> [Exercise]
Look through the records below for the line with "formula; space group;" and the line with "Dy21Cs6S34Cl; C2/m; HSE06;", then return those lines and all lines between, exactly.

> [Dataset]
Computed values

formula; space group; functional; remark; result
BiSn2Y6Se3; C2/m; r²SCAN+rVV10; -; cell volume per atom 27.2 A^3/atom
Sn4Ni2La3; C2/m; r2SCAN; -; "PDOS(EF) of lanthanum 5d orbitals per eV per atom of La 0.57; PDOS(EF) of lanthanum 4f orbitals per eV per atom of La 0.064; PDOS(EF) of nickel 3d orbitals per eV per atom of Ni 0.69; PDOS(EF) of tin 5s orbitals per eV per atom of Sn 0.017; PDOS(EF) of tin 5p orbitals per eV per atom of Sn 0.35"
Dy21Cs6S34Cl; C2/m; HSE06; 4f levels left out; computed Eg^dir 2.75 eV
La2Ir2Al; Cmce; r2SCAN; -; "Vzz at the La nucleus -9.71 ×10²¹ V/m²; La-site field-gradient asymmetry parameter 0.25; modulus of the lanthanum nuclear quadrupole coupling e²Qq/h 48.4 MHz; maximum lanthanum nuclear quadrupole resonance (NQR) frequency 10.3 MHz; Vzz at the Al nucleus 4.20 ×10²¹ V/m²; Al-site field-gradient asymmetry parameter 0.50"
NbTiO4; P-1; r²SCAN+U; -; "G-modulus 73.7 GPa; elastic modulus (E) 196 GPa; Poisson's coefficient ν 0.33; crystallographic density Dx 5.02 g/cc; bulk modulus 193 GPa; A^U 0.57"
PaLi2S3; C2/m; r2SCAN; -; maximum spin moment within an atomic sphere 0.91 μB
Sn4Ag3MgSr2; P-4m2; r2SCAN; -; "average partial charge on strontium by Bader partitioning 1.42 e; average partial charge on magnesium by Bader partitioning 1.50 e; average partial charge on silver by Bader partitioning -0.62 e; average partial charge on tin by Bader partitioning -0.62 e"
Lu2BaK7B15O30; R32; r2SCAN; -; "C11 77.7 GPa; C12 46.8 GPa; C13 47.3 GPa; C33 93.1 GPa; C44 35.8 GPa; C14 20.1 GPa"
Cs4Mg3F10; Cmce; r2SCAN; -; "G-modulus 18.5 GPa; elastic modulus (E) 48.1 GPa; Poisson's coefficient ν 0.30; crystallographic density Dx 4.34 g/cc; bulk modulus 39.5 GPa; A^U 0.09"
Zn2SrP2; P-3m1; r²SCAN shifted to the HSE06 gap; -; "refractive index extrapolated to infinite wavelength 2.99; high-frequency dielectric constant 8.95; real part of the complex refractive index at 589 nm 3.39; birefringence Δn at long wavelengths 0.020; birefringence (λ = 589 nm) 0.002; lowest photon energy with direct absorption coefficient α_dir ≥ 1 μm⁻¹ 2.48 eV"
CdCuRbF6; Imma; HSE06; -; computed Eg^dir 3.43 eV
NiRb4SbCl12; Cmmm; r²SCAN+U+rVV10; -; Ni atomic magnetic moment μ(Ni) 1.20 μB
corundum-type Ta2Mg4O9; -; r²SCAN shifted to the HSE06 gap; -; "refractive index extrapolated to infinite wavelength 1.89; high-frequency dielectric constant 3.59; real part of the complex refractive index at 589 nm 1.92; birefringence Δn at long wavelengths 0.057; birefringence (λ = 589 nm) 0.061; V-number 45"
NaLa(CO3)2; Pmc21; r2SCAN; -; average electron effective mass 8.50 m_e
Cr2La3C6; P63/m; r2SCAN; -; "La 5d orbital occupancy per atom 1.9; band center ε_5d − E_VBM of occupied La states -3.02 eV; La 4f orbital occupancy per atom 0.2; band center ε_4f − E_VBM of occupied La states -1.96 eV; Cr 3d orbital occupancy per atom 4.9; band center ε_3d − E_VBM of occupied Cr states -2.12 eV"
Zn20Ir2U; Fd-3m; r2SCAN; -; density of states at the Fermi level 0.26 per eV per atom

> [Exercise solution]
formula; space group; functional; remark; result
BiSn2Y6Se3; C2/m; r²SCAN+rVV10; -; cell volume per atom 27.2 A^3/atom
Sn4Ni2La3; C2/m; r2SCAN; -; "PDOS(EF) of lanthanum 5d orbitals per eV per atom of La 0.57; PDOS(EF) of lanthanum 4f orbitals per eV per atom of La 0.064; PDOS(EF) of nickel 3d orbitals per eV per atom of Ni 0.69; PDOS(EF) of tin 5s orbitals per eV per atom of Sn 0.017; PDOS(EF) of tin 5p orbitals per eV per atom of Sn 0.35"
Dy21Cs6S34Cl; C2/m; HSE06; 4f levels left out; computed Eg^dir 2.75 eV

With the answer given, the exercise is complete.